▶ _YOUR GOAL_
Below are the records; give again exactly the line with "Relaxed structures from", the line with "Ga 9.909 8.054 3.48", and each line that lies between them, and nothing besides.

Source records:
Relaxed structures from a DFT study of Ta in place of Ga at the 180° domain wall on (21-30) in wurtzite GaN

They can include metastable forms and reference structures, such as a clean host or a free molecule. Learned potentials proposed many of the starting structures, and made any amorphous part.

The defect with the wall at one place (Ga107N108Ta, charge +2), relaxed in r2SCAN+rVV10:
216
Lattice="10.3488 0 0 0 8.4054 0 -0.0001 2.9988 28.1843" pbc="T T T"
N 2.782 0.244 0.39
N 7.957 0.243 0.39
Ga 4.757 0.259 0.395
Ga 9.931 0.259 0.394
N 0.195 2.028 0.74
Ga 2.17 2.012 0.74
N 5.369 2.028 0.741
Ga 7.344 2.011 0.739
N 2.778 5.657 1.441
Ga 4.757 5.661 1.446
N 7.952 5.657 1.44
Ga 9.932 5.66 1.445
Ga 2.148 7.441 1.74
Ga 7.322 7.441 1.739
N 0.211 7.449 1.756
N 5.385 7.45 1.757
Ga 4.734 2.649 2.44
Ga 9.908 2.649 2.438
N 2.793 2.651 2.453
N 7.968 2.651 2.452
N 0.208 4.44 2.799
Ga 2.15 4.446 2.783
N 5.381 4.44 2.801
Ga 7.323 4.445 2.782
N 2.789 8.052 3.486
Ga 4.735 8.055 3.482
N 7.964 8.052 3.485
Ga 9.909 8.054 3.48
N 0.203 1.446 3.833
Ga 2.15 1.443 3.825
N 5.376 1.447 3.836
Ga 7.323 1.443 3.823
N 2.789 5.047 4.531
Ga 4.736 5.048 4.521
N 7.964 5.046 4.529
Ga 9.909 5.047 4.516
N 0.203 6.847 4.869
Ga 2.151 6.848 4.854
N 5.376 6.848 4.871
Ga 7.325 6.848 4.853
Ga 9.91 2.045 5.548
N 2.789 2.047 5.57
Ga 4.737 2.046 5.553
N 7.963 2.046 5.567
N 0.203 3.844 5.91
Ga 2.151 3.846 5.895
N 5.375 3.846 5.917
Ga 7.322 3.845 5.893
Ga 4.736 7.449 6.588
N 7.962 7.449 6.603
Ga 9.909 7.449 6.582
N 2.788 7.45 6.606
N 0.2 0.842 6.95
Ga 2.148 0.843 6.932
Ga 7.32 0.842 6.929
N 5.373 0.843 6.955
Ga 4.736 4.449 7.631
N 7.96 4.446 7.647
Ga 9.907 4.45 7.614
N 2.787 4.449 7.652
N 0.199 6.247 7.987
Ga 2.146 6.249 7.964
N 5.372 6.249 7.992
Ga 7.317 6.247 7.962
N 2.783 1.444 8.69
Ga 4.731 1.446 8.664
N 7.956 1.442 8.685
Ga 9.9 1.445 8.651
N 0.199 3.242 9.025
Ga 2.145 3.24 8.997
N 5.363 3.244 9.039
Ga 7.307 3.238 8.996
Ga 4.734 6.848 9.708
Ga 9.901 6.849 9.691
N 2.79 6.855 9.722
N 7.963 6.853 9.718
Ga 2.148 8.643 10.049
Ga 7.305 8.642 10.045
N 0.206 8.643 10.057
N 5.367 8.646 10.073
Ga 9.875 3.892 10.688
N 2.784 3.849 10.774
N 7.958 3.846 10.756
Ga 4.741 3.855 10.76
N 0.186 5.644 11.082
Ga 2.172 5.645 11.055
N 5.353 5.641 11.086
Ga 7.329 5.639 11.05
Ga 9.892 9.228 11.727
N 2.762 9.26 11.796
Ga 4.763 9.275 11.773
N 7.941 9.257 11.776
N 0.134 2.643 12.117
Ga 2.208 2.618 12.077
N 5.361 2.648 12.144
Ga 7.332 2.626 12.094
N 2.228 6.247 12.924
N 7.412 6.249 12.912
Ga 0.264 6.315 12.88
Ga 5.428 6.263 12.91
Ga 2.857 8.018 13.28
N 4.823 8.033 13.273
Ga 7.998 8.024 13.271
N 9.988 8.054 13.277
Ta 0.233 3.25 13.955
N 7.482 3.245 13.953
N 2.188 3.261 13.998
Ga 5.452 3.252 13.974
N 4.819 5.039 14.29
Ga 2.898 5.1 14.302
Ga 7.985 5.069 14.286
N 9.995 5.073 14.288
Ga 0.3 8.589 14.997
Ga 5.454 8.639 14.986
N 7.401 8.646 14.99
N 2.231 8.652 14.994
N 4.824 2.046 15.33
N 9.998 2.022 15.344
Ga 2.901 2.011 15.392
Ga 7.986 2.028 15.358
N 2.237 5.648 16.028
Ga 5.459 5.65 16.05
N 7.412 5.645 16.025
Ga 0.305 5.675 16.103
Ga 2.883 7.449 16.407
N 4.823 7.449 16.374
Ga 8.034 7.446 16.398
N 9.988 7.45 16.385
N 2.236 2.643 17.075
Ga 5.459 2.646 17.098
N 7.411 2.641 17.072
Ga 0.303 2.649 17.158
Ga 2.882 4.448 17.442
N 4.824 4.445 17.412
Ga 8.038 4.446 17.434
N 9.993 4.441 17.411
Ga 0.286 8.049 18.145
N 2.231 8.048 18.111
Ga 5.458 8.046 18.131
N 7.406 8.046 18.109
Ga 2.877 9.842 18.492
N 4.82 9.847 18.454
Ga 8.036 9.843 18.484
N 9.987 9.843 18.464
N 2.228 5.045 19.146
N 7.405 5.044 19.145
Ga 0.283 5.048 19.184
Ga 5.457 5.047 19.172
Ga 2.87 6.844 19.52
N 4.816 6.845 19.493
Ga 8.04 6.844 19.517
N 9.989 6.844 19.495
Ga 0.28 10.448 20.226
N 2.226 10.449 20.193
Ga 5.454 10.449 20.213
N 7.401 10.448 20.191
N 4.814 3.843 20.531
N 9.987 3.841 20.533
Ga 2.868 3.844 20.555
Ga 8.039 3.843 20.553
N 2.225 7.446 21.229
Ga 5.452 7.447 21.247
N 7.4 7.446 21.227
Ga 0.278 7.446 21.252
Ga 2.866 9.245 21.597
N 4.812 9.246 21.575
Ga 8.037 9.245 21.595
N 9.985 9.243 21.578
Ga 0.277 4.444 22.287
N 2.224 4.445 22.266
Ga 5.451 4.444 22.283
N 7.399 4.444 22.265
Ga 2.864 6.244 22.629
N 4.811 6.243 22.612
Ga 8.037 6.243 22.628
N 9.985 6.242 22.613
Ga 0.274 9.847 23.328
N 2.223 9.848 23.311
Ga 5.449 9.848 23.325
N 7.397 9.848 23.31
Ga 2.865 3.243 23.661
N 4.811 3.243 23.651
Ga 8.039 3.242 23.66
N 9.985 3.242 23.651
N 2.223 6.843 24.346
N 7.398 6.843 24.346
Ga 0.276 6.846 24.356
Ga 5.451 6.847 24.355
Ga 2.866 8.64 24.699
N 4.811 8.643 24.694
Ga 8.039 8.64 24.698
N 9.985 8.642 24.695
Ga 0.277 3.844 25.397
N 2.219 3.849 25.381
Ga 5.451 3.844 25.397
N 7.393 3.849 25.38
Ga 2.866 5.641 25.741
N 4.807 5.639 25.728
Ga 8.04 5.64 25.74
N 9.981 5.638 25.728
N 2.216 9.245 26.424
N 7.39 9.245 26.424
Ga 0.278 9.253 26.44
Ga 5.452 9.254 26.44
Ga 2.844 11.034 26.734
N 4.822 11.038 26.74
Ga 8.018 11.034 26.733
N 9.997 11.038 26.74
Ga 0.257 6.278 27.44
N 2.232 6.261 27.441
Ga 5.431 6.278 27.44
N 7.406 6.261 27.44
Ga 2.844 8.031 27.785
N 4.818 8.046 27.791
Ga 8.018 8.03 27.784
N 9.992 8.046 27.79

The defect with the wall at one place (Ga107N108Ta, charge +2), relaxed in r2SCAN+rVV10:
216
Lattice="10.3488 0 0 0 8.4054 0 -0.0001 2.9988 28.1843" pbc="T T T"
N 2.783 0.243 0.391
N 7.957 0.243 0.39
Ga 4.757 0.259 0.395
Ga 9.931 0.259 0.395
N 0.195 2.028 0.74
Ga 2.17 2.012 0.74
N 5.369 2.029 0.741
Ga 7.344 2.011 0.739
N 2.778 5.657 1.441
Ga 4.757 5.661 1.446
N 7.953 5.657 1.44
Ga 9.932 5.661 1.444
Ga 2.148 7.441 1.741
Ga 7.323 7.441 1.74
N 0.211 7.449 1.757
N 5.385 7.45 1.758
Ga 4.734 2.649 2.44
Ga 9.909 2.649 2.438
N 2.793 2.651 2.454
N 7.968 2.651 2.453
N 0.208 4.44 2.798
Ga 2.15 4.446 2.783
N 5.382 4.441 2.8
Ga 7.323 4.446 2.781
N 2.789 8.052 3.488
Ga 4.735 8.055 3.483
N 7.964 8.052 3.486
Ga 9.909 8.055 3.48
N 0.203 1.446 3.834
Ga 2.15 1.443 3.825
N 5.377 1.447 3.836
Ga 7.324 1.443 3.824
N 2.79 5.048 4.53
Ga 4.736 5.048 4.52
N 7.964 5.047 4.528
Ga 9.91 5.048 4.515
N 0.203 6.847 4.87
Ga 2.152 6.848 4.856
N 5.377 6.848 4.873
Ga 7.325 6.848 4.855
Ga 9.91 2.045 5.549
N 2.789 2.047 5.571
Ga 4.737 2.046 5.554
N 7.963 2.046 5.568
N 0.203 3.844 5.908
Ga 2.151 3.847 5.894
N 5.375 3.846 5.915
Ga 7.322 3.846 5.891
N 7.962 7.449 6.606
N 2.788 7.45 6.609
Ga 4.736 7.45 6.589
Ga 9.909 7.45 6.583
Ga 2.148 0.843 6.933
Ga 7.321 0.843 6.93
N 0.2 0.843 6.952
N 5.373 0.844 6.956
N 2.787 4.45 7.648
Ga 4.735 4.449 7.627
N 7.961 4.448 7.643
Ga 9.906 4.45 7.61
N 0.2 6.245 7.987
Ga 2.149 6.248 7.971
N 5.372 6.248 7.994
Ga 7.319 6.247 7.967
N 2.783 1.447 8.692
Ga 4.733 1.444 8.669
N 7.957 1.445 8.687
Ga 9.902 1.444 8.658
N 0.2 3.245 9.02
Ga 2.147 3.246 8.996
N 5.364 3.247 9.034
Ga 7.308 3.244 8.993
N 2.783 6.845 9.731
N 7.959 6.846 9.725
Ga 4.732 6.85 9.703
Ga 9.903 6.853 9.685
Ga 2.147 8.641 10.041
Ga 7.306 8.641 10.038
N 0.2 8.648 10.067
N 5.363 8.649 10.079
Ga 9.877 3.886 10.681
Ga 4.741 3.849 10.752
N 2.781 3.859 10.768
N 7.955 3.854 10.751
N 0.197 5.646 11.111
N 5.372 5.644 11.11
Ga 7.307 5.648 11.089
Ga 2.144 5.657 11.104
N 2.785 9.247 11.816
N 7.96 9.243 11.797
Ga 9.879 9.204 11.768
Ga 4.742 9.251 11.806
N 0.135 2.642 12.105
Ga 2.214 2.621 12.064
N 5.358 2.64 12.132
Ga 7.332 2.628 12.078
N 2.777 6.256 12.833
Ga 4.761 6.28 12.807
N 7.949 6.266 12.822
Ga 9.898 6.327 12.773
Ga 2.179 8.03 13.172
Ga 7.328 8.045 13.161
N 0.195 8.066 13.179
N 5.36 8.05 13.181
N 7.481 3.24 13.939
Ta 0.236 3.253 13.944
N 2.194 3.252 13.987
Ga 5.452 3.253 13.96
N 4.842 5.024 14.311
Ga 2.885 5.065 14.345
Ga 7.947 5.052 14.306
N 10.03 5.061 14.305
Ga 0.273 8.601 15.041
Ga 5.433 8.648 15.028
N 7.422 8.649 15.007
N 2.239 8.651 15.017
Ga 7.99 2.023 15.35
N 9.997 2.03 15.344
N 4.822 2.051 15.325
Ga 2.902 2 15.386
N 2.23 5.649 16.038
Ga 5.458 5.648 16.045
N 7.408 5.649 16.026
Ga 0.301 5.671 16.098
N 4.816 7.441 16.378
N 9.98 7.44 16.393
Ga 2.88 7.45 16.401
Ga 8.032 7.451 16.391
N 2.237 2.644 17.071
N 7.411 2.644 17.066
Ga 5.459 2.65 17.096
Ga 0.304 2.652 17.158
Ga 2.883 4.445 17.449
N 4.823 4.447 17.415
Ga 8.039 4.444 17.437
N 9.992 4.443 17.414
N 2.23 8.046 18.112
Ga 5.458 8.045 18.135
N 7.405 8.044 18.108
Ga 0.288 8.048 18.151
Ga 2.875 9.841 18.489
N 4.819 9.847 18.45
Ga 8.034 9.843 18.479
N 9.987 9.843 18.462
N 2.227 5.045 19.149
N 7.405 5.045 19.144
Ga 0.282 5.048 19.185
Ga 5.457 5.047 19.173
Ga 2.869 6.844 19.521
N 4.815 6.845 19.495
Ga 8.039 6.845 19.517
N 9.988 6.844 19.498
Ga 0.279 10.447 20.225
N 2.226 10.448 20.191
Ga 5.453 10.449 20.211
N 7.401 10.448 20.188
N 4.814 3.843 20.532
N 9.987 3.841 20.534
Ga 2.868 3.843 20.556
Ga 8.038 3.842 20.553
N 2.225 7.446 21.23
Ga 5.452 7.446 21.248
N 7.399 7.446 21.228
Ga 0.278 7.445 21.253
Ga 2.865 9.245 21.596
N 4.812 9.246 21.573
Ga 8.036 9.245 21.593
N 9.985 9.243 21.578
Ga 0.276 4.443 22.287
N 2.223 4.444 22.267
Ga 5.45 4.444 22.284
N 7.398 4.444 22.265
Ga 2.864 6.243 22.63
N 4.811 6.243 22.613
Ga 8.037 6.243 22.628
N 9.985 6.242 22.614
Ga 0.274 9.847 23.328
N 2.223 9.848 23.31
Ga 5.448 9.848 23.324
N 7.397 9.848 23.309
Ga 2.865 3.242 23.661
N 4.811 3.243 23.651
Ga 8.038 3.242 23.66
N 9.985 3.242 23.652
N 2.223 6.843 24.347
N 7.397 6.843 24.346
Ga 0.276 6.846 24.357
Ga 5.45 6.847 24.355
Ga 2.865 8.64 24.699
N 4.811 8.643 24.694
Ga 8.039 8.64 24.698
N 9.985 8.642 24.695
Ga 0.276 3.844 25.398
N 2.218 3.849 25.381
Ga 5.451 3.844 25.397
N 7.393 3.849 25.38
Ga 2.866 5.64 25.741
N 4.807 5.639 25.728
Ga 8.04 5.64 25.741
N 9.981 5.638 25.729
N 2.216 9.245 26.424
--
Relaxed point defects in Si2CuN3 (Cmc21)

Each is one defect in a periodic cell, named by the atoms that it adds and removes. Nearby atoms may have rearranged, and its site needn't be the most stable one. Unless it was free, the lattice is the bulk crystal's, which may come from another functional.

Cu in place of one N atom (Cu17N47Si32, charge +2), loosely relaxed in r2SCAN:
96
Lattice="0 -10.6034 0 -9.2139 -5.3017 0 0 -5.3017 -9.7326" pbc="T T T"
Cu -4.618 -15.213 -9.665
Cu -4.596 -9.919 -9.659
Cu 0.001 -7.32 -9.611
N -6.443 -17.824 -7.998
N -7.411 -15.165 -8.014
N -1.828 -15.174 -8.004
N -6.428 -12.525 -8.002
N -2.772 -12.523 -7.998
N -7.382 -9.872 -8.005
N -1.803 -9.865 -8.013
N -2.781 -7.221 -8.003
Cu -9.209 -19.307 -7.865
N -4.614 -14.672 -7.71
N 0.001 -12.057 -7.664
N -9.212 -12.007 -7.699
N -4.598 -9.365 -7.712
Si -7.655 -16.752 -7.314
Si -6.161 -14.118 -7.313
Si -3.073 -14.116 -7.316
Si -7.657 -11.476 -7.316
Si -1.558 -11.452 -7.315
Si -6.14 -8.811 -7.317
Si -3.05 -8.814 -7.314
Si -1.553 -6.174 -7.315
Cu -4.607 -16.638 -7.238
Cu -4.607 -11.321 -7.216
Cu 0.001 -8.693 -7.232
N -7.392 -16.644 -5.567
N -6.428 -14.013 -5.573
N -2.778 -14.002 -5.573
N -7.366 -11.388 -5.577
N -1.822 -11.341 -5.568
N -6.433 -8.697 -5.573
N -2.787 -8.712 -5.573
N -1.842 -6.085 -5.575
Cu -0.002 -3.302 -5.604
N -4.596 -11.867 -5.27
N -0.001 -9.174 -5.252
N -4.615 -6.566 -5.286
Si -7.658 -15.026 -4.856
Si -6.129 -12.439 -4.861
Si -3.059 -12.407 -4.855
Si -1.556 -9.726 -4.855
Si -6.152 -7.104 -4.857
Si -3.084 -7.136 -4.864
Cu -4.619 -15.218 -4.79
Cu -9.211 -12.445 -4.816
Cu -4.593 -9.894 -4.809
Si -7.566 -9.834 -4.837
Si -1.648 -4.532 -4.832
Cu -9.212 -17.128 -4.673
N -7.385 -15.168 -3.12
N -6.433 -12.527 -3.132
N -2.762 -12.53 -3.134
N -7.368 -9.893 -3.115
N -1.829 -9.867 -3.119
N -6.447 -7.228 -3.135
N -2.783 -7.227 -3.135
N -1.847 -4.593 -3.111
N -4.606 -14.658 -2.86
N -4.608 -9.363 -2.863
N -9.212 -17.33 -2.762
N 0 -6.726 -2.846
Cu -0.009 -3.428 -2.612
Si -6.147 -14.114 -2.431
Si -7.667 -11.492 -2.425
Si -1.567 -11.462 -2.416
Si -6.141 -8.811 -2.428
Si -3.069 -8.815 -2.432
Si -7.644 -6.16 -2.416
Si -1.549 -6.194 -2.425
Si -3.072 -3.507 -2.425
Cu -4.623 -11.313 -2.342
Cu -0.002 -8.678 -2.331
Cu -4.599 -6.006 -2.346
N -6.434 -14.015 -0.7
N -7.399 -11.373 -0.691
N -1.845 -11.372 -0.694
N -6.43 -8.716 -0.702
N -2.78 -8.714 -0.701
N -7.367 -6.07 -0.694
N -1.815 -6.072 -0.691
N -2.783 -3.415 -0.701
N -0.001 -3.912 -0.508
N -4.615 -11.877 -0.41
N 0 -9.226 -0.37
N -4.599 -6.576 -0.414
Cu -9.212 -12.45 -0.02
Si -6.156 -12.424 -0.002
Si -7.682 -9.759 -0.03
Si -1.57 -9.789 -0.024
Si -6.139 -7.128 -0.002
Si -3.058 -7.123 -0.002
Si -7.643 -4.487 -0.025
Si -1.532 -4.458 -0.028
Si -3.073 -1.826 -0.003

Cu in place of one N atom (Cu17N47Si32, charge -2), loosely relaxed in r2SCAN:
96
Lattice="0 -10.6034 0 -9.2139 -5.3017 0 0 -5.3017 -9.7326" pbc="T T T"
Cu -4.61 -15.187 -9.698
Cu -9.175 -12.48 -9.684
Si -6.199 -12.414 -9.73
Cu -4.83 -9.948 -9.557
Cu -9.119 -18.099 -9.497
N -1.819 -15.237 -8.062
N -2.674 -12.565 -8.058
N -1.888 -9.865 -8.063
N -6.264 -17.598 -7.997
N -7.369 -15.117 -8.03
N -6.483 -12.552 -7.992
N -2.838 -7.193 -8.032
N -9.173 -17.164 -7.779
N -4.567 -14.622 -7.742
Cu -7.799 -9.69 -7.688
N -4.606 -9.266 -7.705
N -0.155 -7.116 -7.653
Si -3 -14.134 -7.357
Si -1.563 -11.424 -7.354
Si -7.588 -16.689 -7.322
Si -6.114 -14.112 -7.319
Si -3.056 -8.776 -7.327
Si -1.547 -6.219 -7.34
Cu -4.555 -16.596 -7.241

▶ _RESPONSE TO THE EXERCISE_
Relaxed structures from a DFT study of Ta in place of Ga at the 180° domain wall on (21-30) in wurtzite GaN

They can include metastable forms and reference structures, such as a clean host or a free molecule. Learned potentials proposed many of the starting structures, and made any amorphous part.

The defect with the wall at one place (Ga107N108Ta, charge +2), relaxed in r2SCAN+rVV10:
216
Lattice="10.3488 0 0 0 8.4054 0 -0.0001 2.9988 28.1843" pbc="T T T"
N 2.782 0.244 0.39
N 7.957 0.243 0.39
Ga 4.757 0.259 0.395
Ga 9.931 0.259 0.394
N 0.195 2.028 0.74
Ga 2.17 2.012 0.74
N 5.369 2.028 0.741
Ga 7.344 2.011 0.739
N 2.778 5.657 1.441
Ga 4.757 5.661 1.446
N 7.952 5.657 1.44
Ga 9.932 5.66 1.445
Ga 2.148 7.441 1.74
Ga 7.322 7.441 1.739
N 0.211 7.449 1.756
N 5.385 7.45 1.757
Ga 4.734 2.649 2.44
Ga 9.908 2.649 2.438
N 2.793 2.651 2.453
N 7.968 2.651 2.452
N 0.208 4.44 2.799
Ga 2.15 4.446 2.783
N 5.381 4.44 2.801
Ga 7.323 4.445 2.782
N 2.789 8.052 3.486
Ga 4.735 8.055 3.482
N 7.964 8.052 3.485
Ga 9.909 8.054 3.48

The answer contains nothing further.